Exercise requirements: Every line from the one containing "O 1.13 7.103 14.533" to the one containing "O 0.082 5.552 17.861" in the records below, both included, must be set down exactly, and no other line.

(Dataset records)

◆ ◆ ◆ ◆ ◆

Relaxed structures: Ia-3 Y2O3(110) on Pnma GdAlO3(001)

1 cell of Y2O3(110) on 2 of GdAlO3(001), with [1-1-1] along [110]; the film is strained by −0.3% and −1.1% in the plane and +0.6% along its normal. The learned potential PET-MAD placed the film on the substrate, for up to three pairs of terminations. DFT then relaxed up to 6 Å on each side of the interface, with the rest of the substrate held and the rest of the film rigid, and the same atoms of each slab alone.

The interface (28 Al, 28 Gd, 144 O and 40 Y atoms), relaxed in r2SCAN+rVV10:
240
Lattice="5.2782 7.4027 0 -5.2782 7.4027 0 0 0 50.4" pbc="T T F"
O -1.9 7.516 6.819
O 3.378 7.516 6.819
O 1.691 3.63 6.891
O 1.691 11.033 6.891
O 0.135 5.649 7.409
O 0.135 13.052 7.409
Gd -2.823 5.678 7.728
Gd 2.456 5.678 7.728
Al -0.341 7.352 7.849
Al 4.938 7.352 7.849
Gd -2.547 9.388 7.787
Gd 2.731 9.388 7.787
Al 0.186 3.82 7.881
Al 0.186 11.223 7.881
O -0.107 1.842 8.014
O -0.107 9.245 8.014
O -1.507 4.01 8.768
O -1.507 11.412 8.768
O -1.418 6.978 9.204
O 3.861 6.978 9.204
O -4.081 7.168 9.195
O 1.197 7.168 9.195
O 1.074 3.962 9.461
O 1.074 11.365 9.461
O -2.72 9.27 10.016
O 2.558 9.27 10.016
Gd -0.193 5.562 10.41
Gd -0.193 12.965 10.41
Gd 0.225 1.841 10.458
Al -2.634 3.71 10.451
Al 2.645 3.71 10.451
Al -2.637 7.399 10.458
Al 2.641 7.399 10.458
Gd 0.225 9.244 10.458
O -2.559 5.529 10.901
O 2.719 5.529 10.901
O -1.084 3.397 11.498
O -1.084 10.8 11.498
O -1.152 7.765 11.61
O 4.126 7.765 11.61
O -3.791 7.715 11.902
O 1.487 7.715 11.902
O 1.554 3.372 11.979
O 1.554 10.774 11.979
O 0.082 5.552 12.647
O 0.082 12.955 12.647
Al 0 0 13.044
Al 0 3.701 13.044
Al 0 7.403 13.044
Gd -2.424 9.253 12.994
Gd 2.854 9.253 12.994
Al 0 11.104 13.044
Gd -2.854 5.552 13.093
Gd 2.424 5.552 13.093
O -0.082 1.851 13.441
O -0.082 9.253 13.441
O -1.509 4.001 14.162
O -1.509 7.103 14.162
O 3.769 7.103 14.162
O -1.509 11.404 14.162
O 1.13 4.001 14.533
O -4.148 7.103 14.533
O 1.13 7.103 14.533
O 1.13 11.404 14.533
O -2.721 9.253 15.254
O 2.557 9.253 15.254
Gd -0.215 5.552 15.601
Gd -0.215 12.955 15.601
Gd 0.215 1.851 15.701
Al -2.639 3.701 15.651
Al 2.639 3.701 15.651
Al -2.639 7.403 15.651
Al 2.639 7.403 15.651
Gd 0.215 9.253 15.701
O -2.557 5.552 16.048
O 2.721 5.552 16.048
O -1.13 3.401 16.769
O -1.13 7.703 16.769
O 4.148 7.703 16.769
O -1.13 10.804 16.769
O 1.509 3.401 17.14
O -3.769 7.703 17.14
O 1.509 7.703 17.14
O 1.509 10.804 17.14
O 0.082 5.552 17.861
O 0.082 12.955 17.861
Gd -2.424 9.253 18.209
Gd 2.854 9.253 18.209
Al 0 0 18.258
Al 0 3.701 18.258
Gd -2.854 5.552 18.308
Gd 2.424 5.552 18.308
Al 0 7.403 18.258
Al 0 11.104 18.258
O -0.082 1.851 18.655
O -0.082 9.253 18.655
O -1.479 4.049 19.342
O -1.488 7.071 19.437
O 3.747 7.115 19.354
O -1.512 11.433 19.378
O -4.112 7.103 19.735
O 1.135 7.106 19.74
O 1.135 3.924 19.82
O 1.156 11.444 19.785
O 2.492 9.328 20.447
O -2.592 9.27 20.503
Al -2.531 3.701 20.759
Gd 0.081 9.127 20.837
Gd -0.33 13.015 20.775
Gd 0.286 1.812 20.891
Gd -0.125 5.529 20.862
Al -2.606 7.36 20.943
Al 2.608 7.465 20.986
Al -2.603 11.109 20.994
O 2.61 5.544 21.326
O -2.626 5.429 21.47
O 4.218 7.65 21.846
O -1.086 3.42 21.896
O -0.859 10.881 21.86
O -1.082 7.52 22.04
O -3.77 7.753 22.253
O 1.397 8.001 22.282
O 1.628 3.278 22.709
O 0.168 5.415 23.185
Al -5.196 7.382 23.263
O -0.528 13.069 23.293
Al -0.095 3.507 23.368
Al 0.221 7.218 23.385
Al -0.232 11.342 23.406
Gd -2.405 5.52 23.832
O -0.189 1.675 23.894
O 1.39 11.041 23.953
Gd -2.807 8.937 24.168
Gd 2.524 5.289 24.347
O -3.959 6.965 24.583
O 1.662 7.296 24.619
O -1.359 10.734 24.603
O -1.071 7.434 24.659
Gd 2.752 9.279 24.69
O -1.185 3.856 24.794
O 1.192 5.087 26.195
O 3.974 5.675 26.26
O -3.587 9.215 26.264
Y 0.079 11.188 26.326
Y -4.907 7.196 26.52
Y 0.366 7.223 26.459
O 1.259 9.322 26.5
O 4.022 8.777 26.566
Y 0 3.277 26.698
O -3.741 5.247 26.783
Y 2.671 5.157 28.017
O -1.243 7.318 27.982
O -1.098 10.783 28.103
O -1.552 3.694 28.265
Y -2.609 9.096 28.312
Y 2.667 9.105 28.31
O 1.604 7.083 28.369
O 1.292 3.474 28.62
Y -2.62 5.623 28.589
O -4.098 7.445 28.605
O 3.682 5.487 30.029
Y 0.028 7.479 29.959
O 4.13 8.859 30.038
O 1.29 9.411 30.109
Y -0.3 3.54 30.205
Y -0.323 10.955 30.22
O 1.293 12.481 30.316
O -1.117 5.627 30.387
O -1.579 9.006 30.358
Y 0.024 14.416 30.465
O 1.301 3.618 31.765
O 1.167 7.083 31.849
Y 2.656 8.866 31.837
O -3.656 7.402 32.009
Y -2.609 5.397 32.087
Y 2.668 5.397 32.088
O -1.563 3.39 32.164
Y -2.598 9.331 32.336
O -1.109 11.112 32.327
O 4.037 7.175 32.41
Y 0.03 3.777 33.72
O 1.642 9.185 33.816
O 1.192 12.566 33.805
O -1.238 5.71 33.878
Y -4.915 7.246 33.97
Y 0.377 7.244 33.972
O 1.197 1.928 34.135
O 1.644 5.305 34.126
O -1.239 8.777 34.061
Y 0.027 10.715 34.22
O 4.039 7.32 35.532
O -1.106 3.384 35.615
Y -2.601 5.163 35.602
O -1.559 11.106 35.775
O -3.657 7.091 35.932
Y -2.609 9.1 35.853
Y 2.668 9.099 35.853
Y 2.66 5.632 36.103
O 1.167 7.411 36.092
O 1.299 10.877 36.175
Y 0.032 0.08 37.486
O 1.298 2.017 37.645
O -1.587 5.487 37.581
O -1.136 8.865 37.572
Y -0.321 3.55 37.736
Y -0.304 10.951 37.736
O 1.296 5.083 37.827
O 3.698 9.012 37.89
O -1.133 13.034 37.902
Y 0.029 7.015 37.987
O 1.305 11.005 39.282
O -4.117 7.088 39.377
Y -2.629 8.864 39.373
Y -2.606 5.403 39.599
Y 2.652 5.395 39.611
O 1.619 7.405 39.551
O -1.575 10.791 39.68
Y 2.677 9.343 39.835
O -1.104 3.715 39.878
O -1.228 7.178 39.954
O -3.689 9.197 41.333
Y -0.021 11.177 41.259
O 1.19 5.159 41.37
O 4.03 5.706 41.364
Y -4.94 7.251 41.514
O -3.645 5.316 41.61
Y 0.368 7.232 41.595
O 4.006 8.819 41.634
O 1.199 9.332 41.67
Y -0.032 3.363 41.912
O -1.3 7.269 43.013
Y 2.638 5.09 43.077
O -1.169 10.749 43.052
Y 2.621 9.102 43.23
Y -2.669 9.125 43.262
O -1.766 3.705 43.383
O 1.906 7.108 43.425
Y -2.644 5.726 43.452
O 1.348 3.448 43.63
O -4.099 7.344 43.568

The strained slab of Ia-3 Y2O3(110) alone (60 O and 40 Y atoms), relaxed in r2SCAN+rVV10:
100
Lattice="5.2782 7.4027 0 -5.2782 7.4027 0 0 0 30.72" pbc="T T F"
O 0.967 5.187 6.718
O -3.593 9.084 6.723
Y 0.129 11.248 6.762
O -1.136 13.028 6.792
O 1.073 9.275 6.917
Y -4.868 7.248 6.966
Y 0.391 7.219 6.981
O -3.652 5.271 7.061
O 4.184 8.758 7.119
Y 0.132 3.215 7.157
Y 2.686 5.165 8.348
O -1.219 7.29 8.357
O -1.07 10.778 8.485
O -1.527 3.698 8.644
Y 2.68 9.134 8.607
Y -2.58 9.076 8.685
O 1.615 7.099 8.752
O 1.322 3.428 9.012
Y -2.592 5.595 8.975
O -4.068 7.394 9.003
O 3.665 5.476 10.405
Y 0.046 7.484 10.372
O 4.127 8.853 10.42
O 1.293 9.406 10.498
Y -0.304 3.518 10.595
Y -0.321 10.944 10.608
O 1.298 12.463 10.685
O -1.116 5.622 10.766
O -1.565 8.983 10.752
Y 0.009 14.405 10.841
O 1.3 3.608 12.146
O 1.166 7.074 12.231
Y 2.655 8.856 12.219
O -3.657 7.393 12.391
O -1.564 3.381 12.546
Y -2.61 5.387 12.468
Y 2.667 5.388 12.47
Y -2.599 9.322 12.718
O -1.11 11.102 12.709
O 4.036 7.165 12.792
Y 0.029 3.768 14.101
O 1.64 9.176 14.198
O 1.191 12.556 14.186
O -1.239 5.701 14.26
Y -4.916 7.237 14.352
Y 0.376 7.234 14.353
O -1.24 8.767 14.443
O 1.196 1.919 14.517
O 1.643 5.295 14.508
Y 0.026 10.706 14.602
O 4.038 7.31 15.913
O -1.107 3.374 15.996
Y -2.602 5.154 15.983
Y -2.61 9.09 16.235
Y 2.667 9.089 16.235
O -1.56 11.097 16.157
O -3.658 7.082 16.314
Y 2.659 5.622 16.485
O 1.165 7.402 16.474
O 1.298 10.868 16.556
Y 0.031 0.071 17.867
O 1.297 2.007 18.026
O -1.588 5.478 17.962
O -1.138 8.856 17.953
Y -0.322 3.54 18.117
Y -0.305 10.942 18.118
O 1.295 5.073 18.208
O 3.697 9.002 18.271
O -1.135 13.025 18.283
Y 0.027 7.005 18.369
O 1.304 10.996 19.663
O -4.118 7.079 19.759
Y -2.631 8.854 19.754
O 1.618 7.396 19.932
Y -2.608 5.394 19.981
Y 2.65 5.385 19.992
O -1.576 10.782 20.062
Y 2.676 9.334 20.217
O -1.106 3.706 20.259
O -1.229 7.168 20.336
Y -0.022 11.168 21.64
O 4.029 5.696 21.746
O -3.69 9.188 21.714
O 1.189 5.149 21.751
Y -4.941 7.242 21.896
O -3.646 5.306 21.991
Y 0.367 7.223 21.977
O 4.005 8.81 22.016
O 1.198 9.322 22.052
Y -0.033 3.353 22.294
O -1.301 7.26 23.395
O -1.17 10.74 23.433
Y 2.636 5.081 23.458
Y -2.67 9.116 23.643
Y 2.62 9.092 23.612
O -1.767 3.695 23.764
Y -2.646 5.717 23.834
O 1.905 7.099 23.807
O -4.1 7.335 23.949
O 1.347 3.438 24.011

The interface (28 Al, 28 Gd, 144 O and 40 Y atoms), relaxed in r2SCAN+rVV10:
240
Lattice="5.2782 7.4027 0 -5.2782 7.4027 0 0 0 50.4" pbc="T T F"
O 1.694 3.576 6.93
O -3.583 7.53 6.931
O 1.695 7.53 6.931
O 1.694 10.979 6.93
O -0.003 5.552 7.474
O -0.003 12.955 7.474
Gd -2.867 5.554 7.731
Gd 2.411 5.554 7.731
Gd -2.555 9.257 7.765
Gd 2.723 9.257 7.765
Al 0.14 3.751 7.901
Al -5.138 7.353 7.901
Al 0.14 7.353 7.901
Al 0.14 11.154 7.901
O -0.217 1.851 7.977
O -0.217 9.254 7.977
O -1.523 3.978 8.861
O -1.522 7.124 8.863
O 3.756 7.124 8.863
O -1.524 11.38 8.861
O 1.065 3.982 9.448
O -4.212 7.119 9.447
O 1.066 7.119 9.447
O 1.065 11.385 9.448
O -2.788 9.253 9.979
O 2.49 9.253 9.979
Gd -0.284 5.552 10.34
Gd -0.284 12.954 10.34
Al -2.638 7.405 10.407
Al 2.64 7.405 10.407
Al -2.638 11.101 10.408
Al 2.64 11.101 10.408
Gd 0.226 1.851 10.476
Gd 0.226 9.253 10.476
O -2.512 5.551 10.832
O 2.766 5.551 10.832
O -1.116 3.369 11.497
O -1.116 7.734 11.497
O 4.162 7.734 11.497
O -1.116 10.772 11.497
O 1.548 3.381 11.941
O -3.73 7.723 11.941
O 1.548 7.723 11.941
O 1.548 10.784 11.941
O 0.082 5.552 12.605
O 0.082 12.955 12.605
Al 0 0 13.002
Al 0 3.701 13.002
Al 0 7.403 13.002
Gd -2.424 9.253 12.953
Gd 2.854 9.253 12.953
Al 0 11.104 13.002
Gd -2.854 5.552 13.052
Gd 2.424 5.552 13.052
O -0.082 1.851 13.399
O -0.082 9.253 13.399
O -1.509 4.001 14.12
O -1.509 7.103 14.12
O 3.769 7.103 14.12
O -1.509 11.404 14.12
O 1.13 4.001 14.491
O -4.148 7.103 14.491
O 1.13 7.103 14.491
O 1.13 11.404 14.491
O -2.721 9.253 15.213
O 2.557 9.253 15.213
Al -2.639 3.701 15.609
Al 2.639 3.701 15.609
Gd -0.215 5.552 15.56
Al -2.639 7.403 15.609
Al 2.639 7.403 15.609
Gd -0.215 12.955 15.56
Gd 0.215 1.851 15.659
Gd 0.215 9.253 15.659
O -2.557 5.552 16.006
O 2.721 5.552 16.006
O -1.13 3.401 16.727
O -1.13 7.703 16.727
O 4.148 7.703 16.727
O -1.13 10.804 16.727
O 1.509 3.401 17.099
O -3.769 7.703 17.099
O 1.509 7.703 17.099
O 1.509 10.804 17.099
O 0.082 5.552 17.82
O 0.082 12.955 17.82
Al 0 0 18.217
Al 0 3.701 18.217
Al 0 7.403 18.217
Gd -2.424 9.253 18.167
Gd 2.854 9.253 18.167
Al 0 11.104 18.217
Gd -2.854 5.552 18.266
Gd 2.424 5.552 18.266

◆ ◆ ◆ ◆ ◆

Reply to the exercise:
O 1.13 7.103 14.533
O 1.13 11.404 14.533
O -2.721 9.253 15.254
O 2.557 9.253 15.254
Gd -0.215 5.552 15.601
Gd -0.215 12.955 15.601
Gd 0.215 1.851 15.701
Al -2.639 3.701 15.651
Al 2.639 3.701 15.651
Al -2.639 7.403 15.651
Al 2.639 7.403 15.651
Gd 0.215 9.253 15.701
O -2.557 5.552 16.048
O 2.721 5.552 16.048
O -1.13 3.401 16.769
O -1.13 7.703 16.769
O 4.148 7.703 16.769
O -1.13 10.804 16.769
O 1.509 3.401 17.14
O -3.769 7.703 17.14
O 1.509 7.703 17.14
O 1.509 10.804 17.14
O 0.082 5.552 17.861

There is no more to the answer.